_What is being asked:_
Using the records below, quote only the span that opens with the line containing "the aminosilane C16H21NSi" and closes with the line containing "bending) of -1.21 eV.", exactly and inclusively.

_Available data:_
According to r2SCAN+rVV10 on rev-vdW-DF2 geometries, an ordered monolayer of the aminosilane C8H21NSi (O-H* + R-SiMe2(NMe2) → O-SiMe2R* + HNMe2, R = butyl) on OH-terminated α-Al$_{2}$O$_{3}$(0001) with a bridging OH density of 15.3 nm⁻² (2.56 molecules per nm², 2 per cell) (remark: this kind of calculation missed its lab check; such changes were mostly too negative) has a work function shift ΔΦ on coating (vacuum-level step, excluding band bending) of 0.37 eV.
According to optB88-vdW on rev-vdW-DF2 geometries, an ordered monolayer of the aminosilane C16H21NSi (O-H* + R-SiMe2(NMe2) → O-SiMe2R* + HNMe2, R = biphenyl-4-yl) on α-quartz SiO$_{2}$(0001) slab with a geminal hydroxyl coverage of 9.7 OH/nm² (2.44 molecules per nm², 2 per cell) (remark: this kind of calculation missed its lab check; such changes were mostly too negative; includes a rearrangement of the surface) has a work function shift ΔΦ on coating (vacuum-level step, excluding band bending) of -0.47 eV.
According to BEEF-vdW on rev-vdW-DF2 geometries, an ordered monolayer of the thiol C11H24OS (R-SH → RS* + ½ H2, R = 11-hydroxyundecyl) on Co(0001) (clean surface) (3.81 molecules per nm², 1 per cell) (remark: this kind of calculation missed its lab check; such changes were mostly too negative) has a work function shift relative to the uncoated surface of -2.51 eV.
At the optB88-vdW on rev-vdW-DF2 geometries level, an ordered monolayer of the thiol C8H18S (R-SH → RS* + H*, R = octyl, H* on a surface anion) on bare wurtzite ZnO(10-10) (2.98 molecules per nm², 1 per cell) (remark: this kind of calculation missed its lab check; such changes were mostly too negative) shows a work function shift ΔΦ on coating (vacuum-level step, excluding band bending) of -1.21 eV.
According to optB88-vdW on rev-vdW-DF2 geometries, an ordered monolayer of the thiol C4H10S (R-SH → RS* + ½ H2, R = butyl) on Cu(100) (clean surface) (5.26 molecules per nm², 2 per cell) (remark: this kind of calculation missed its lab check; without the metal adatoms that real thiolates bind; such changes were mostly too negative; noisy by about 0.05 eV) has a work function shift relative to the uncoated surface of -1.81 eV.
According to BEEF-vdW on rev-vdW-DF2 geometries, an ordered monolayer of the thiol C11H22S (R-SH → RS* + H*, R = undec-10-enyl, H* on a surface anion) on bare anatase TiO2(101) (5.17 molecules per nm², 2 per cell) (remark: this kind of calculation missed its lab check; such changes were mostly too negative; protons moved, so the layer isn't quite the equation's product) has a work function shift ΔΦ on coating (vacuum-level step, excluding band bending) of -1.01 eV.
At the r2SCAN+rVV10 on rev-vdW-DF2 geometries level, an ordered monolayer of the thiol C10H5F17S (R-SH → RS* + ½ H2, R = 1H,1H,2H,2H-perfluorodecyl) on Ta(110) (clean surface) (3.26 molecules per nm², 1 per cell) (remark: this kind of calculation missed its lab check; such changes were mostly too negative) shows a work function shift relative to the uncoated surface of -0.25 eV.
At the rev-vdW-DF2 level, an ordered monolayer of the thiol C6HF5S (R-SH → RS* + H*, R = pentafluorophenyl, H* on a surface anion) on bare Cu2O(111) (2.15 molecules per nm², 2 per cell) (remark: this kind of calculation missed its lab check; such changes were mostly too negative; a non-stoichiometric surface may be more stable; includes a rearrangement of the surface) shows a work function shift ΔΦ on coating (vacuum-level step, excluding band bending) of -0.07 eV.
According to BEEF-vdW on rev-vdW-DF2 geometries, an ordered monolayer of the alkyne C20H38 (R-C≡CH → RCC* + ½ H2, R = octadecyl) on Ru(0001) (clean surface) (4.54 molecules per nm², 2 per cell) (remark: this kind of calculation missed its lab check; such changes were mostly too negative) has a work function shift relative to the uncoated surface of -1.21 eV.
At the optB88-vdW on rev-vdW-DF2 geometries level, an ordered monolayer of the carboxylic acid C9H18O2 (R-COOH → RCOO* + ½ H2, R = octyl) on bare Mo(110) (4.09 molecules per nm², 2 per cell) (remark: this kind of calculation missed its lab check; such changes were mostly too negative; noisy by about 0.05 eV; a carboxylate has bent over, and binds through its carbon too) shows a work function shift relative to the uncoated surface of -0.74 eV.
At the optB88-vdW on rev-vdW-DF2 geometries level, an ordered monolayer of the sulfonic acid C18H38O3S (R-SO3H → RSO3* + H*, R = octadecyl, H* on a surface anion) on bare monoclinic WO$_{3}$(001) substrate (1.84 molecules per nm², 1 per cell) (remark: this kind of calculation missed its lab check; such changes were mostly too negative; protons moved, so the layer isn't quite the equation's product) shows a work function shift ΔΦ on coating (vacuum-level step, excluding band bending) of -0.47 eV.
According to rev-vdW-DF2, an ordered monolayer of the carboxylic acid C13H23F3O2 (R-COOH → RCOO* + H*, R = 12,12,12-trifluorododecyl, H* on a surface anion) on bare monoclinic HfO$_{2}$(-111) substrate (4.58 molecules per nm², 2 per cell) (remark: this kind of calculation missed its lab check; such changes were mostly too negative) has a work function shift ΔΦ on coating (vacuum-level step, excluding band bending) of 1.25 eV.
At the optB88-vdW on rev-vdW-DF2 geometries level, an ordered monolayer of the thiol C10H5F17S (R-SH → RS* + ½ H2, R = 1H,1H,2H,2H-perfluorodecyl) on Au(111) (clean surface) (3.43 molecules per nm², 1 per cell) (remark: this kind of calculation missed its lab check; without the metal adatoms that real thiolates bind; such changes were mostly too negative; noisy by about 0.05 eV; without the herringbone reconstruction) shows a work function shift relative to the uncoated surface of -0.09 eV.
At the BEEF-vdW on rev-vdW-DF2 geometries level, an ordered monolayer of the thiol C4H10S (R-SH → RS* + ½ H2, R = butyl) on Pt(111) (clean surface) (4.28 molecules per nm², 2 per cell) (remark: this kind of calculation missed its lab check; such changes were mostly too negative) shows a work function shift relative to the uncoated surface of -2.07 eV.
At the BEEF-vdW on rev-vdW-DF2 geometries level, an ordered monolayer of the thiol C12H23F3S (R-SH → RS* + ½ H2, R = 12,12,12-trifluorododecyl) on W(110) (clean surface) (4.72 molecules per nm², 1 per cell) (remark: this kind of calculation missed its lab check; such changes were mostly too negative) shows a work function shift relative to the uncoated surface of -0.67 eV.
According to optB88-vdW on rev-vdW-DF2 geometries, an ordered monolayer of the phosphonic acid C4H11O3P (R-PO(OH)2 → RPO3H* + ½ H2, R = butyl) on Ag(111) (clean surface) (3.47 molecules per nm², 1 per cell) (remark: this kind of calculation missed its lab check; such changes were mostly too negative; noisy by about 0.05 eV) has a work function shift relative to the uncoated surface of -0.58 eV.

Calculated properties

Pd$_2$Sc$_3$ (space group P4/mbm, #127) by DFT (LDA) -> average DOS within approximately ±0.2 eV of the Fermi level 1.085 states/eV per atom
Pt$_8$Te (space group I4/mmm, #139), V$_{Pt}^{0}$ center (next to 11 Pt and 1 Te), 27-atom simulation cell, Pt-rich chemical potentials by DFT (LDA) (remark: doubtful: it includes the strain energy of another functional's geometry) -> energy of formation 1.08 eV
AsTeU (space group P4/nmm, #129), (100)-oriented surface, 6.1 Å thick film by DFT-r2SCAN (remark: doubtful: the cell isn't fully relaxed) -> magnetic moment per atom 0.78 μB/atom
BiGaSe$_3$ (space group P2$_1$/m, #11), (001)-oriented surface, 20.0 Å thick film by SOGGA -> ionization energy 4.39 eV
CN$_5$Ti$_6$ (space group P$\bar{3}$m1, #164), P$_{N}$ center (site 3 of 3), 1/20 substitution by GAM (remark: doubtful: it includes the strain energy of another functional's geometry) -> energy of substitution 2.88 eV
BaSn$_5$Te$_6$ (space group C2/m, #12), (010)-oriented surface, 13.6 Å thick film by DFT-HSE06 -> E$_{vac}$ − E$_{CBM}$ 4.20 eV
Ru4CoAl5 (space group P4/mmm), (110) surface, 8.3 Å film by HSE12 -> work function φ 4.86 eV
eta-AuSn$_4$ (space group Ccce, #68) by DFT-r2SCAN -> average DOS within approximately ±0.2 eV of the Fermi level 0.405 states/eV per atom
Al$_2$Mo$_3$Ti$_3$ (space group R32, #155), (10$\bar{1}$0)-oriented surface, 10.2 Å thick film by SevenNet-0 (machine-learned potential) -> surface energy σ 2.07 J/m^2
MgPb$_2$Se$_4$Sn (space group C2/m, #12), (010)-oriented surface, 6.3 Å thick film by DFT-HSE06 (remark: doubtful: the run may have ended in a false, metastable or unconverged electronic or spin state) -> work function φ 4.26 eV
AlCOY (space group R$\bar{3}$m, #166), (11$\bar{2}$0)-oriented surface, 3.4 Å thick film by DFT (LDA) -> ionization energy 3.66 eV
Ti3In (space group Pm-3n), neutral In vacancy, 32-atom cell by DFT-PBEsol -> average DOS within approximately ±0.4 eV of the Fermi level 1.435 states/eV per atom
Hf$_4$SSe$_4$Te$_3$ (space group P1, #1) by optB88-vdW -> average DOS within approximately ±0.4 eV of the Fermi level 0.195 states/eV per atom
Br$_6$Cs$_2$TiTl (space group I4/mmm, #139) by PBE0 (remark: doubtful) -> calculated widest gap in the density of states around E$_F$ 3.300 eV, calculated highest occupied to lowest unoccupied eigenvalue gap 3.300 eV
CuGa$_3$P$_2$Se$_2$ (space group P$\bar{4}$m2, #115), Si$_{P}$ center, 25% Si substitution by DFT-PBEsol -> calculated widest gap in the density of states around E$_F$ 0.604 eV, calculated highest occupied to lowest unoccupied eigenvalue gap 0.000 eV
FrLuSe$_2$ (space group R$\bar{3}$m, #166), (11$\bar{2}$0)-oriented surface, 10.3 Å thick film by HSE12s (remark: doubtful: it includes the strain energy of another functional's geometry) -> surface energy σ 0.46 J/m^2
Au$_5$Ni$_3$PtSc$_9$ (space group Cm, #8), distant pair by DFT-r2SCAN -> shortest Pt–Pt distance 4.547 Å
Ag$_4$In$_4$S$_3$Se$_5$ (space group P1, #1) by MACE-MPA-0 (machine-learned potential) -> formation enthalpy -0.44 eV per atom
MoSi2-type AlAu$_2$, Ge$_{Al}$ center, 1/16 substitution by DFT-HSE06 -> average DOS within approximately ±0.4 eV of the Fermi level 0.200 states/eV per atom
SrScPO (space group Pmc21), neutral Sr vacancy, 32-atom cell by DFT-r2SCAN -> largest displacement of a host atom 0.491 Å
Au$_3$V (space group I4/mmm, #139), Au$_{V}^{0}$ center, periodic cell with 32 atoms by DFT (LDA) -> average DOS within approximately ±0.4 eV of the Fermi level 0.818 states/eV per atom, electron spin polarization in an energy window around E$_F$ 12.13 %, total spin moment per cell 3.041 μB, largest local magnetic moment (spin contribution) 2.051 μB
InSe$_2$V (space group P$\bar{6}$m2, #187), (11$\bar{2}$0)-oriented surface, 8.2 Å thick film by DFT-HSE06 -> work function φ 4.78 eV
D022 Ni$_3$Ta, (100)-oriented surface, 3.6 Å thick film by DFT-r2SCAN -> average DOS within approximately ±0.2 eV of the Fermi level 1.300 states/eV per atom
AlNO$_2$Zn$_2$ (space group Cmc2$_1$, #36) by DFT-r2SCAN -> lattice parameter a 9.462 Å, unit-cell parameter b 5.530 Å, c-axis length 5.169 Å
AgBiSn$_2$ (space group P2$_1$/m, #11), (001)-oriented surface, 11.1 Å thick film by DFT-HSE06 (remark: doubtful: it includes the strain energy of another functional's geometry) -> surface energy σ 0.35 J/m^2
ordered Hf$_{0.5}$Zr$_{0.5}$S$_3$ (space group Pm, #6) by rev-vdW-DF2 -> B$_0$ 43 GPa
YMoO4 (space group I41/amd) by HISS -> largest local magnetic moment (spin contribution) 0.543 μB
AlI$_4$Tl (space group P2$_1$/c, #14), Cu$_{i}^{0}$ center, periodic cell with 24 atoms by DFT-r2SCAN -> largest displacement of a host atom 0.412 Å
Br$_5$Na$_2$Tl$_3$ (space group C2/m, #12) by DFT-r2SCAN -> formation enthalpy -1.38 eV per atom
Al$_2$O$_7$Si$_2$ (space group P2$_1$/c, #14) by DFT-PBEsol -> lowest optical phonon frequency at Γ (imaginary shown as negative) 129.2 1/cm
Ta2Pt9Ni (space group P4/mmm), neutral Pt-on-Ta antisite, 24-atom cell by DFT-r2SCAN -> average DOS within approximately ±0.4 eV of the Fermi level 0.795 states/eV per atom, electron spin polarization in an energy window around E$_F$ -20.90 %, total spin moment per cell 4.252 μB, largest local magnetic moment (spin contribution) 1.193 μB
BaSb$_2$Zn$_2$ (space group P$\bar{3}$m1, #164), (11$\bar{2}$0)-oriented surface, 9.1 Å thick film by DFT-HSE06 -> ionization energy 3.82 eV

_Answer area:_
According to optB88-vdW on rev-vdW-DF2 geometries, an ordered monolayer of the aminosilane C16H21NSi (O-H* + R-SiMe2(NMe2) → O-SiMe2R* + HNMe2, R = biphenyl-4-yl) on α-quartz SiO$_{2}$(0001) slab with a geminal hydroxyl coverage of 9.7 OH/nm² (2.44 molecules per nm², 2 per cell) (remark: this kind of calculation missed its lab check; such changes were mostly too negative; includes a rearrangement of the surface) has a work function shift ΔΦ on coating (vacuum-level step, excluding band bending) of -0.47 eV.
According to BEEF-vdW on rev-vdW-DF2 geometries, an ordered monolayer of the thiol C11H24OS (R-SH → RS* + ½ H2, R = 11-hydroxyundecyl) on Co(0001) (clean surface) (3.81 molecules per nm², 1 per cell) (remark: this kind of calculation missed its lab check; such changes were mostly too negative) has a work function shift relative to the uncoated surface of -2.51 eV.
At the optB88-vdW on rev-vdW-DF2 geometries level, an ordered monolayer of the thiol C8H18S (R-SH → RS* + H*, R = octyl, H* on a surface anion) on bare wurtzite ZnO(10-10) (2.98 molecules per nm², 1 per cell) (remark: this kind of calculation missed its lab check; such changes were mostly too negative) shows a work function shift ΔΦ on coating (vacuum-level step, excluding band bending) of -1.21 eV.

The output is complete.